What is required =
Copying nothing before it, reproduce the line that holds "- Rb2SrO2 [R-3m, #166]: HSE06" and every line after it in the data, exactly.

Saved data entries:
◆ ◆ ◆

- Be13C5N2 [Amm2, #38]: r2SCAN meta-GGA computed energy gap 1.15 eV
- CsCl-type RbF: DD-r2SCANH with spin-orbit coupling computed energy gap 11.83 eV; vs expt.: RbF (Fm-3m): band gap = 10.4 eV
- MgCrO4 [I-4]: r2SCAN0 computed energy gap 5.50 eV
- K2SnTe5 [I4/mcm, #140]: HSE06 hybrid DFT computed energy gap 1.03 eV
- Ba2HfS4 [I4/mmm, #139]: HSE06 hybrid DFT computed energy gap 1.64 eV
- HfTiO4 [P2/c, #13]: HSEsol computed energy gap 4.87 eV; vs expt.: HfTiO4 (orthorhombic, Pbcn): optical gap = 3.42 eV (nanostructure, nanocrystalline sputtered film, allowed indirect transition, optical transmission)
- rock-salt BaO [Fm-3m, #225]: HSE06 hybrid DFT computed energy gap 3.27 eV; vs expt.: band gap = 4.2 eV (single crystal)
- K2GaAlTeSe3 [Cmmm, #65]: HSE06 hybrid DFT computed energy gap 2.81 eV
- GdZr6MoO16 [I422, #97]: HSE06 hybrid DFT computed energy gap 2.44 eV
- BeWH4CO4 [F-43m]: HSE06 hybrid DFT computed energy gap 6.31 eV
- KPb5ScO12 [Cm, #8]: HSE06 hybrid DFT computed energy gap 1.95 eV
- Nd2PdO4 [Cmce, #64]: HSE06 hybrid DFT (remark: 4f levels left out) computed energy gap 1.53 eV
- Hf6Nb43Ge23 [Pm, #6]: r2SCAN meta-GGA computed energy gap 0.00 eV
- SnMoO4F2 [P-1]: r2SCAN+rVV10 computed energy gap 3.55 eV
- Rb2SrO2 [R-3m, #166]: HSE06 hybrid DFT computed energy gap 0.89 eV
- Lu2WO6 [P2/c, #13]: HSE06 hybrid DFT computed energy gap 4.74 eV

◆ ◆ ◆

Result for this exercise =
- Rb2SrO2 [R-3m, #166]: HSE06 hybrid DFT computed energy gap 0.89 eV
- Lu2WO6 [P2/c, #13]: HSE06 hybrid DFT computed energy gap 4.74 eV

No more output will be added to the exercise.